TASK GOAL> In the entries that follow, the first line to write out is the one containing "S3, with 19", and the last is the one containing "Volume 11.11 Å³/atom. Energy +3.9 meV/atom.". Reproduce that stretch exactly, with nothing before or after it.

────────────────────────────────────────

# The search for the structures of Zn3BP3O12

The nominal charges in Zn3BP3O12 are Zn +2, B +3, P +5 and O -2. A search relaxed 34456 starts, in cells of up to 57 atoms, and found 3637 distinct states, numbered from the lowest. These energies come from a learned interatomic potential, not from DFT, and are for static structures at zero pressure. They are in meV per atom above the lowest state. A structure is given by its space group, its conventional cell in Å and degrees, and one atom of each site, with its Wyckoff position and fractional coordinates. Wave vectors and meshes refer to the primitive cell that was calculated, which isn't always the one printed. An atom's neighbours are those within 1.2 times the distance of its nearest, with each distance scaled by the two atoms' covalent radii, and any within the sum of those radii.

## The course of the search

Of the states, 6 lie within 5 meV/atom of the lowest, 20 within 10, 179 within 25, 913 within 50 and 2494 within 100. After the first search, 3 more lineages each began from starts of their own, and then all were merged. Before the merger the first search ended at +2.6 meV/atom, and the others at 0.0, +2.3 and +2.3. No start reached the lowest state directly: it came from changing or reordering another, so a lower state may well exist. Within 50 meV/atom of it, starts reached 911 states, 559 of them only once and 92 twice. By the Chao1 estimate about 1677 more in that range were missed.

The lowest energy against the number of starts in 4 independent searches, which ended at 2.6, 0.0, 2.3 and 2.3 meV/atom above the lowest state. They were then merged, and 3,960 more starts, not shown, found nothing lower. The energy axis is linear up to 1 meV/atom and logarithmic above.

The energy and volume of the 3,637 states that the search relaxed fully, of which 267 lie within 30 meV/atom of the lowest. The lowest, S1, has space group Cc and 11.23 Å³/atom. Only the lower starts were followed to the end, so high states are under-counted. A framework's colour marks any state that loosely matches its geometry, in a cell of any size.

## The low-lying structures

S1, with 38 atoms in the cell that was calculated:
Cc; a 7.144, b 14.000, c 8.690, α 90.0, β 100.9, γ 90.0
Zn 4a 0.020 0.481 0.694
Zn 4a 0.687 0.220 0.549
Zn 4a 0.301 0.300 0.669
B 4a 0.154 0.001 0.926
P 4a 0.931 0.014 0.637
P 4a 0.814 0.335 0.879
P 4a 0.418 0.146 0.910
O 4a 0.046 0.308 0.545
O 4a 0.329 0.059 0.994
O 4a 0.992 0.032 0.992
O 4a 0.404 0.242 0.498
O 4a 0.292 0.443 0.690
O 4a 0.505 0.107 0.778
O 4a 0.987 0.388 0.846
O 4a 0.679 0.297 0.737
O 4a 0.697 0.402 0.968
O 4a 0.260 0.220 0.850
O 4a 0.119 0.019 0.760
O 4a 0.839 0.109 0.605
Zn has 4 O at 1.90–2.08 Å; B has 4 O at 1.44–1.52 Å; P has 4 O at 1.48–1.61 Å.
Volume 11.23 Å³/atom. Energy 0.0 meV/atom.
By those neighbours, the Zn polyhedra share corners with one another and form chains; no two B share an anion; no two P share an anion. All the bonds between cations and anions together form a three-dimensional network.

S1, at 0.0 meV/atom, seen along a (left) and along c (right), with its conventional cell outlined. Polyhedra are drawn round Zn, B and P where four to nine neighbours enclose it.

S2, with 57 atoms in the cell that was calculated:
P1; a 4.496, b 12.238, c 12.255, α 104.3, β 99.1, γ 100.0
Zn 0.835 0.570 0.018
Zn 0.759 0.819 0.936
Zn 0.855 0.288 0.882
Zn 0.185 0.282 0.334
Zn 0.064 0.510 0.261
Zn 0.190 0.961 0.219
Zn 0.560 0.939 0.693
Zn 0.418 0.172 0.560
Zn 0.554 0.657 0.583
B 0.413 0.166 0.003
B 0.751 0.839 0.342
B 0.090 0.513 0.684
P 0.578 0.429 0.756
P 0.468 0.735 0.123
P 0.433 0.386 0.106
P 0.902 0.085 0.079
P 0.797 0.433 0.464
P 0.781 0.072 0.399
P 0.255 0.773 0.432
P 0.175 0.108 0.771
P 0.154 0.748 0.768
O 0.200 0.385 0.004
O 0.230 0.631 0.124
O 0.933 0.960 0.063
O 0.081 0.143 0.001
O 0.740 0.762 0.230
O 0.577 0.278 0.079
O 0.624 0.701 0.019
O 0.345 0.841 0.123
O 0.712 0.490 0.133
O 0.038 0.728 0.872
O 0.271 0.467 0.762
O 0.730 0.439 0.881
O 0.535 0.084 0.307
O 0.552 0.328 0.457
O 0.225 0.646 0.385
O 0.438 0.841 0.363
O 0.072 0.450 0.567
O 0.898 0.958 0.340
O 0.941 0.405 0.357
O 0.681 0.543 0.475
O 0.070 0.169 0.435
O 0.305 0.392 0.215
O 0.556 0.078 0.036
O 0.031 0.147 0.202
O 0.917 0.770 0.680
O 0.968 0.005 0.787
O 0.549 0.307 0.689
O 0.781 0.516 0.710
O 0.452 0.165 0.884
O 0.261 0.636 0.701
O 0.342 0.068 0.674
O 0.013 0.203 0.758
O 0.455 0.843 0.807
O 0.664 0.060 0.506
O 0.943 0.809 0.431
O 0.424 0.804 0.558
Zn has 4 or 5 O at 1.90–2.29 Å; B has 4 O at 1.43–1.51 Å; P has 4 O at 1.49–1.62 Å.
Volume 11.03 Å³/atom. Energy +2.3 meV/atom.
By those neighbours, the Zn polyhedra share corners and edges with one another and form chains; no two B share an anion; no two P share an anion. All the bonds between cations and anions together form a three-dimensional network.

S2, at +2.3 meV/atom, seen along a (left) and along b (right), with its conventional cell outlined. Polyhedra are drawn round Zn, B and P.

S3, with 19 atoms in the cell that was calculated:
P1; a 4.504, b 6.677, c 7.886, α 66.7, β 89.0, γ 76.6
Zn 0.628 0.429 0.105
Zn 0.751 0.496 0.491
Zn 0.795 0.919 0.631
B 0.191 0.090 0.061
P 0.774 0.852 0.066
P 0.235 0.156 0.380
P 0.249 0.446 0.764
O 0.984 0.179 0.511
O 0.081 0.261 0.881
O 0.091 0.888 0.095
O 0.363 0.544 0.885
O 0.753 0.627 0.219
O 0.992 0.624 0.618
O 0.386 0.349 0.318
O 0.457 0.928 0.469
O 0.049 0.179 0.199
O 0.495 0.347 0.668
O 0.528 0.045 0.089
O 0.722 0.839 0.885
Zn has 4 O at 1.90–2.13 Å; B has 4 O at 1.43–1.50 Å; P has 4 O at 1.49–1.60 Å.
Volume 11.11 Å³/atom. Energy +2.6 meV/atom.
By those neighbours, the Zn polyhedra share corners with one another and form chains; no two B share an anion; no two P share an anion. All the bonds between cations and anions together form a three-dimensional network.

S3, at +2.6 meV/atom, seen along a (left) and along b (right), with its conventional cell outlined. Polyhedra are drawn round Zn, B and P.

S4, with 38 atoms in the cell that was calculated:
Pc; a 4.495, b 14.492, c 6.668, α 90.0, β 103.6, γ 90.0
Zn 2a 0.339 0.269 0.460
Zn 2a 0.136 0.966 0.228
Zn 2a 0.247 0.464 0.703
B 2a 0.771 0.249 0.097
P 2a 0.187 0.748 0.360
P 2a 0.680 0.901 0.806
P 2a 0.763 0.407 0.319
O 2a 0.923 0.970 0.920
O 2a 0.211 0.163 0.752
O 2a 0.864 0.159 0.180
O 2a 0.566 0.159 0.458
O 2a 0.433 0.953 0.655
O 2a 0.437 0.261 0.065
O 2a 0.873 0.266 0.910
O 2a 0.027 0.475 0.400
O 2a 0.230 0.671 0.212
O 2a 0.930 0.682 0.753
O 2a 0.613 0.625 0.986
O 2a 0.541 0.448 0.136
Zn has 4 O at 1.90–2.15 Å; B has 4 O at 1.43–1.51 Å; P has 4 O at 1.49–1.60 Å.
Volume 11.11 Å³/atom. Energy +3.9 meV/atom.
By those neighbours, the Zn polyhedra share corners with one another and form chains; no two B share an anion; no two P share an anion. All the bonds between cations and anions together form a three-dimensional network.

S4, at +3.9 meV/atom, seen along a (left) and along c (right), with its conventional cell outlined. Polyhedra are drawn round Zn, B and P.

S5, with 38 atoms in the cell that was calculated:
Cc; a 6.728, b 14.360, c 8.933, α 90.0, β 103.1, γ 90.0
Zn 4a 0.014 0.488 0.700
Zn 4a 0.748 0.224 0.597
Zn 4a 0.284 0.291 0.655
B 4a 0.654 0.497 0.923
P 4a 0.920 0.005 0.629
P 4a 0.837 0.337 0.892
P 4a 0.397 0.146 0.899
O 4a 0.992 0.287 0.531
O 4a 0.320 0.063 0.992
O 4a 0.974 0.022 0.976
O 4a 0.438 0.236 0.512
O 4a 0.275 0.429 0.663
O 4a 0.542 0.103 0.813
O 4a 0.004 0.386 0.837
O 4a 0.676 0.295 0.763
O 4a 0.725 0.406 0.981
O 4a 0.222 0.199 0.800
O 4a 0.122 0.002 0.755
O 4a 0.814 0.096 0.622
Zn has 4 O at 1.89–2.14 Å; B has 4 O at 1.44–1.49 Å; P has 4 O at 1.48–1.61 Å.
Volume 11.06 Å³/atom. Energy +4.6 meV/atom.
By those neighbours, the Zn polyhedra share corners with one another and form chains; no two B share an anion; no two P share an anion. All the bonds between cations and anions together form a three-dimensional network.

S5, at +4.6 meV/atom, seen along a (left) and along c (right), with its conventional cell outlined. Polyhedra are drawn round Zn, B and P.

S6, with 38 atoms in the cell that was calculated:
Cc; a 6.813, b 14.264, c 8.864, α 90.0, β 102.4, γ 90.0
Zn 4a 0.018 0.486 0.697
Zn 4a 0.739 0.226 0.579
Zn 4a 0.292 0.293 0.659
B 4a 0.658 0.497 0.922
P 4a 0.928 0.007 0.629
P 4a 0.834 0.336 0.887
P 4a 0.409 0.146 0.903
O 4a 0.009 0.291 0.538
O 4a 0.330 0.060 0.991
O 4a 0.984 0.026 0.978
O 4a 0.432 0.238 0.507
O 4a 0.283 0.433 0.668
O 4a 0.541 0.105 0.804
O 4a 0.004 0.387 0.839
O 4a 0.681 0.295 0.753
O 4a 0.719 0.404 0.977
O 4a 0.235 0.205 0.816
O 4a 0.127 0.005 0.755
O 4a 0.829 0.100 0.615
Zn has 4 O at 1.89–2.16 Å; B has 4 O at 1.44–1.50 Å; P has 4 O at 1.48–1.61 Å.
Volume 11.07 Å³/atom. Energy +4.9 meV/atom.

────────────────────────────────────────

RESULT OF THE TASK>
S3, with 19 atoms in the cell that was calculated:
P1; a 4.504, b 6.677, c 7.886, α 66.7, β 89.0, γ 76.6
Zn 0.628 0.429 0.105
Zn 0.751 0.496 0.491
Zn 0.795 0.919 0.631
B 0.191 0.090 0.061
P 0.774 0.852 0.066
P 0.235 0.156 0.380
P 0.249 0.446 0.764
O 0.984 0.179 0.511
O 0.081 0.261 0.881
O 0.091 0.888 0.095
O 0.363 0.544 0.885
O 0.753 0.627 0.219
O 0.992 0.624 0.618
O 0.386 0.349 0.318
O 0.457 0.928 0.469
O 0.049 0.179 0.199
O 0.495 0.347 0.668
O 0.528 0.045 0.089
O 0.722 0.839 0.885
Zn has 4 O at 1.90–2.13 Å; B has 4 O at 1.43–1.50 Å; P has 4 O at 1.49–1.60 Å.
Volume 11.11 Å³/atom. Energy +2.6 meV/atom.
By those neighbours, the Zn polyhedra share corners with one another and form chains; no two B share an anion; no two P share an anion. All the bonds between cations and anions together form a three-dimensional network.

S3, at +2.6 meV/atom, seen along a (left) and along b (right), with its conventional cell outlined. Polyhedra are drawn round Zn, B and P.

S4, with 38 atoms in the cell that was calculated:
Pc; a 4.495, b 14.492, c 6.668, α 90.0, β 103.6, γ 90.0
Zn 2a 0.339 0.269 0.460
Zn 2a 0.136 0.966 0.228
Zn 2a 0.247 0.464 0.703
B 2a 0.771 0.249 0.097
P 2a 0.187 0.748 0.360
P 2a 0.680 0.901 0.806
P 2a 0.763 0.407 0.319
O 2a 0.923 0.970 0.920
O 2a 0.211 0.163 0.752
O 2a 0.864 0.159 0.180
O 2a 0.566 0.159 0.458
O 2a 0.433 0.953 0.655
O 2a 0.437 0.261 0.065
O 2a 0.873 0.266 0.910
O 2a 0.027 0.475 0.400
O 2a 0.230 0.671 0.212
O 2a 0.930 0.682 0.753
O 2a 0.613 0.625 0.986
O 2a 0.541 0.448 0.136
Zn has 4 O at 1.90–2.15 Å; B has 4 O at 1.43–1.51 Å; P has 4 O at 1.49–1.60 Å.
Volume 11.11 Å³/atom. Energy +3.9 meV/atom.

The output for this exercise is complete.